§ Instructions for the task:
One part of the entries below is wanted: the lines from the one containing "splitting | 383 |" through the one containing "splitting | 129 |". Write those out exactly and nothing else.

§ Extracted entries:
DFT results

| formula | symmetry | case | theory | remark | highest zone-center phonon [cm-1] |
|---|---|---|---|---|---|
| orthorhombic ordered In₀.₅Ga₀.₅S | Pmn2₁ | ε_[010] = -0.8%, uniaxial | GGA-PBEsol | doubtful: it relaxed to a cell whose proportions differ from the given one's by over 8%; without LO-TO splitting | 358 |
| trigonal lanthanum oxyselenide | P3̄m1 | pressurized to 2 GPa | GGA-PBEsol | without LO-TO splitting | 391 |
| hexagonal barium bromide | - | ε_[11̄00] = +3%, uniaxial | r2SCAN meta-GGA | without LO-TO splitting | 137 |
| monoclinic Sn₂HfS₄Se₂ | Cm | (001) biaxial strain, ε = +2.4% | PET-OMAD-S+D3(BJ) (machine-learned potential) | without LO-TO splitting | 310 |
| trigonal Sn₂ZrS₃Se₃ | P3m1 | +1.5% axial strain along [112̄0] at fixed cross-section | rVV10 | without LO-TO splitting | 301 |
| beta-zirconium monosilicide | Cmcm | ε_[010] = +1.2%, uniaxial | PET-OMat-S (machine-learned potential) | without LO-TO splitting | 383 |
| monoclinic lanthanum scandate | P2₁/m | - | DFT-LDA | without LO-TO splitting | 617 |
| tetragonal ZnIn₂GeN₄ | I4̄ | - | r2SCAN meta-GGA | without LO-TO splitting | 694 |
| orthorhombic Rh₅Nb | Cmmm | (001) biaxial strain, ε = -1.2% | r2SCAN meta-GGA | without LO-TO splitting | 260 |
| trigonal Ag₂LaSrAs₂ | P3̄m1 | constrained to the SrLaAg₂Sb₂ lattice | r2SCAN meta-GGA | without LO-TO splitting | 129 |
| monoclinic Ba₄P₂ClBr | P2/m | - | PET-OMAD-S+D3(BJ) (machine-learned potential) | without LO-TO splitting | 229 |
| In4Se3S | R3m | at 0.5 GPa | HSE06+D3(BJ) | without LO-TO splitting | 280 |
| rhombohedral ordered Mg₀.₂Hg₀.₈Se | R3m | constrained to the MgCd₄Se₅ lattice | PET-MAD-S 1.6 (machine-learned potential) | without LO-TO splitting | 302 |
| rhombohedral CaGeF₆ | R3̄ | - | GGA-PBEsol | without LO-TO splitting | 631 |
| rhombohedral ordered Sc₀.₅In₀.₅N | R3̄m | pressurized to 2 GPa | GGA-PBEsol | without LO-TO splitting | 590 |
| hexagonal TiMoWC₃ | P6̄ | - | PET-OMat-S (machine-learned potential) | without LO-TO splitting | 645 |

§ Your response:
| beta-zirconium monosilicide | Cmcm | ε_[010] = +1.2%, uniaxial | PET-OMat-S (machine-learned potential) | without LO-TO splitting | 383 |
| monoclinic lanthanum scandate | P2₁/m | - | DFT-LDA | without LO-TO splitting | 617 |
| tetragonal ZnIn₂GeN₄ | I4̄ | - | r2SCAN meta-GGA | without LO-TO splitting | 694 |
| orthorhombic Rh₅Nb | Cmmm | (001) biaxial strain, ε = -1.2% | r2SCAN meta-GGA | without LO-TO splitting | 260 |
| trigonal Ag₂LaSrAs₂ | P3̄m1 | constrained to the SrLaAg₂Sb₂ lattice | r2SCAN meta-GGA | without LO-TO splitting | 129 |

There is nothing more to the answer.